## PROBLEM TO SOLVE:
Lines from the records below that contain the word "conduction" are to be copied out.

Saved entries:
_____
Computed values

AsF5 (space group I4/m)
functional: r2SCAN+rVV10
m*_DOS (electrons): 0.98 m₀
effective density of states for electrons at T = 300 K: 2.4e+19 cm^-3
mh: 34 m₀
hole DOS mass mdh: 43 m₀
effective DOS Nv (T = 300 K): 7.1e+21 cm^-3
energy offset between the first and second valence bands: 0.39 eV

MnSb4O12 (space group P1)
functional: r2SCAN+U
m*_DOS (electrons): 6.5 m₀
effective density of states for electrons at T = 300 K: 4.1e+20 cm^-3
energy offset of the next same-spin conduction band: 0.07 eV
mh: 7.8 m₀
hole DOS mass mdh: 9.2 m₀
effective DOS Nv (T = 300 K): 7e+20 cm^-3

Ag2HgSnS4 (space group Pmn21)
functional: r2SCAN+rVV10
m*_DOS (electrons): 0.089 m₀
effective density of states for electrons at T = 300 K: 6.7e+17 cm^-3
energy offset of the second conduction band from the first: 1.17 eV
mh: 0.70 m₀
hole DOS mass mdh: 1.0 m₀
effective DOS Nv (T = 300 K): 2.6e+19 cm^-3

K4TlBr5 (space group I4/m)
functional: r2SCAN+rVV10
m*_DOS (electrons): 4.6 m₀
effective density of states for electrons at T = 300 K: 2.5e+20 cm^-3
energy offset of the second conduction band from the first: 0.34 eV
mh: 0.93 m₀
hole DOS mass mdh: 4.4 m₀
effective DOS Nv (T = 300 K): 2.3e+20 cm^-3

Ca2PuO5 (space group C2/c)
functional: r2SCAN meta-GGA
m*_DOS (electrons): 12 m₀
effective density of states for electrons at T = 300 K: 1.1e+21 cm^-3
energy offset of the next same-spin conduction band: 0.00 eV
hole DOS mass mdh: 31 m₀
effective DOS Nv (T = 300 K): 4.3e+21 cm^-3
energy separation to the next valence band of the same spin: 0.00 eV

KCaAlF6 (space group Imma)
functional: r2SCAN meta-GGA
m*_DOS (electrons): 0.58 m₀
effective density of states for electrons at T = 300 K: 1.1e+19 cm^-3
energy offset of the second conduction band from the first: 1.53 eV
mh: 16 m₀
hole DOS mass mdh: 15 m₀
effective DOS Nv (T = 300 K): 1.4e+21 cm^-3

CuSbS2 (space group Cc)
functional: r2SCAN meta-GGA
m*_DOS (electrons): 2.0 m₀
effective density of states for electrons at T = 300 K: 7e+19 cm^-3
energy offset of the second conduction band from the first: 0.26 eV
mh: 1.9 m₀
hole DOS mass mdh: 3.1 m₀
effective DOS Nv (T = 300 K): 1.4e+20 cm^-3

CaGdON (space group P4/mmm)
functional: r2SCAN meta-GGA
m*_DOS (electrons): 0.12 m₀
effective density of states for electrons at T = 300 K: 1e+18 cm^-3
energy offset of the next same-spin conduction band: 2.73 eV
separation between Ec↑ and Ec↓: 0.66 eV
mh: 0.21 m₀
hole DOS mass mdh: 0.40 m₀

DFT-r2SCAN run on am-InGaZnO4, O atom (bonded to 2 In, 1 Ga and 1 Zn; 3.02 Å from the defect) at an O vacancy holding one H (charge -1; as H on metal; the missing O was bonded to 1 Ga and 3 Zn; nearest metals Zn at 1.8 Å, Zn at 1.9 Å, Zn at 2.0 Å, Ga at 3.0 Å and In at 3.3 Å) (remark: not checked against measurements; a learned potential made the glass; it may ionize in a larger cell; metals trap two of the electrons, and in HSE06 such forms are almost never as stable as charge +1; without the cell's charged background, about 0.2 eV higher per unit of positive charge; with the core hole its sign may differ) finished: initial-state O 1s binding-energy shift (relative to its element's mean in the defect-free film) = 0.33 eV, initial-state O 1s binding-energy shift (relative to the same atom without the defect) = -0.05 eV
_____
## COMPLETED TASK:
energy offset of the next same-spin conduction band: 0.07 eV
energy offset of the second conduction band from the first: 1.17 eV
energy offset of the second conduction band from the first: 0.34 eV
energy offset of the next same-spin conduction band: 0.00 eV
energy offset of the second conduction band from the first: 1.53 eV
energy offset of the second conduction band from the first: 0.26 eV
energy offset of the next same-spin conduction band: 2.73 eV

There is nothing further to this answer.